- _Instructions to follow_:
Could you copy every line of the data that contains "cubic"?

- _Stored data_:
----------------------------------------

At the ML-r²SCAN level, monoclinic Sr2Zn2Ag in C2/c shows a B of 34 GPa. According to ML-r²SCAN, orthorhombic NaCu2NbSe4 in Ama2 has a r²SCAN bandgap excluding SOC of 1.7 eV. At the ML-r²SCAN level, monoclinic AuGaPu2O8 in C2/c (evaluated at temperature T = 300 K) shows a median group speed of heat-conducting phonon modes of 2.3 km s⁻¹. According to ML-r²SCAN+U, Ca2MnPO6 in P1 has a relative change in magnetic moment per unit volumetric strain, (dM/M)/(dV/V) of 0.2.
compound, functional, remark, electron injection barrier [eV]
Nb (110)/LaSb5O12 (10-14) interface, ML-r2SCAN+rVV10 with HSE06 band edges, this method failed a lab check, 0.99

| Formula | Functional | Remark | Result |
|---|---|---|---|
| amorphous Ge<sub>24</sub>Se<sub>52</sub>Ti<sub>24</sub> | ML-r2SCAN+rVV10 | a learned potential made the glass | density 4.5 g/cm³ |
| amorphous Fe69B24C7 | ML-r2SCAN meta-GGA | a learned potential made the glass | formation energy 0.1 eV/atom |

----------------------------------------

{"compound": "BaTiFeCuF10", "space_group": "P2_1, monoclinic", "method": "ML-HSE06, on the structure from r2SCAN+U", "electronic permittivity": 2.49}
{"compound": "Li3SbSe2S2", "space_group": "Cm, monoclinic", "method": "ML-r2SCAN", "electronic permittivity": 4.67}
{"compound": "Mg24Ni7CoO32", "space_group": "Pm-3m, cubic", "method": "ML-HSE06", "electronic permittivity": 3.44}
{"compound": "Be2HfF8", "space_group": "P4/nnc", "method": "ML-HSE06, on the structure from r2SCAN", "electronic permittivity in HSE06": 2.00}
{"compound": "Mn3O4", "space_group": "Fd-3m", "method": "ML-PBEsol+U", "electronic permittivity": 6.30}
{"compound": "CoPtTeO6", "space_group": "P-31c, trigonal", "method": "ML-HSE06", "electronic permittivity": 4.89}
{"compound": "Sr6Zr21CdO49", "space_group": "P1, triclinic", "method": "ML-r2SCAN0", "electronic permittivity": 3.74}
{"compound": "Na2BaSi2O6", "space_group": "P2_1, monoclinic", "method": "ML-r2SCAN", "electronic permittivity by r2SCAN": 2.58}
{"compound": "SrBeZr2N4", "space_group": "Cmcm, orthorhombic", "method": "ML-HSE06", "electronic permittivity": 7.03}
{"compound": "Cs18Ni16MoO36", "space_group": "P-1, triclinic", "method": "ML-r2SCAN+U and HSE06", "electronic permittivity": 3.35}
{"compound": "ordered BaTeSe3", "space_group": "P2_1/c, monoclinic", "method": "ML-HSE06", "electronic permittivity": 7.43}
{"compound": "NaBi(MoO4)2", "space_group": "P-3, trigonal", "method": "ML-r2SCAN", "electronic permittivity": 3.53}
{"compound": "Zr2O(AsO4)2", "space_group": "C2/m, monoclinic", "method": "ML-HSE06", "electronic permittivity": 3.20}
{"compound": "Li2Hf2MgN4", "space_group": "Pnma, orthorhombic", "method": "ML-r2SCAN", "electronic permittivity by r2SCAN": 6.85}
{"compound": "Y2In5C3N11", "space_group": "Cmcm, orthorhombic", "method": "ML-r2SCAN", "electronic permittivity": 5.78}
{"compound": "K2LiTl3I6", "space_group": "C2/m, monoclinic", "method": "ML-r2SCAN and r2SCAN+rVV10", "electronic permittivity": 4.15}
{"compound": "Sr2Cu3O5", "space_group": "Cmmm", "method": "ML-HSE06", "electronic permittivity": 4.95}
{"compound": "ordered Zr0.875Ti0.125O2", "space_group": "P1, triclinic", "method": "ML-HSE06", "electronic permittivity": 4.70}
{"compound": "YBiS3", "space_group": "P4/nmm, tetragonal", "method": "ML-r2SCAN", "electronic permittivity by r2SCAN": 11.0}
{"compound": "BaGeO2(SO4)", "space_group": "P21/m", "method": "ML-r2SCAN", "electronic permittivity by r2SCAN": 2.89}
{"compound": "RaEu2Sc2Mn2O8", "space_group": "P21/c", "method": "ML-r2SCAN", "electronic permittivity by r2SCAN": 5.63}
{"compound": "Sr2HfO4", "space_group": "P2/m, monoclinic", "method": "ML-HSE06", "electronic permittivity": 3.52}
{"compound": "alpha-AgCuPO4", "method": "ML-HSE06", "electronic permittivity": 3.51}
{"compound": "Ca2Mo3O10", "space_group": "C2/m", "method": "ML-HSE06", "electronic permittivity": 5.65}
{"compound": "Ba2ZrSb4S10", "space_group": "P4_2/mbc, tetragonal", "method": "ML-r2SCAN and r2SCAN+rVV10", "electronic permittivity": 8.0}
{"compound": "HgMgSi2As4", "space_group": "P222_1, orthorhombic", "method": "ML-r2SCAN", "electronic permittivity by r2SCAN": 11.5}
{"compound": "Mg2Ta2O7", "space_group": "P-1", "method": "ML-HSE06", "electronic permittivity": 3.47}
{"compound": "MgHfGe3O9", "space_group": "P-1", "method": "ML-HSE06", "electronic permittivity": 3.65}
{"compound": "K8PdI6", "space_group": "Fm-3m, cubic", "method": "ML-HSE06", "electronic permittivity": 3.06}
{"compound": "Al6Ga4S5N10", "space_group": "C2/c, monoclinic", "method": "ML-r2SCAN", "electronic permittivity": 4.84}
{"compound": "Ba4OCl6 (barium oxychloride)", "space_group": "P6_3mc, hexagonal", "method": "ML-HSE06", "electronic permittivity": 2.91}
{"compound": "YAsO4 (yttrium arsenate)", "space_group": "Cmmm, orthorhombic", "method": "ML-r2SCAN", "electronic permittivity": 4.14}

----------------------------------------

- _Problem solution_:
{"compound": "Mg24Ni7CoO32", "space_group": "Pm-3m, cubic", "method": "ML-HSE06", "electronic permittivity": 3.44}
{"compound": "K8PdI6", "space_group": "Fm-3m, cubic", "method": "ML-HSE06", "electronic permittivity": 3.06}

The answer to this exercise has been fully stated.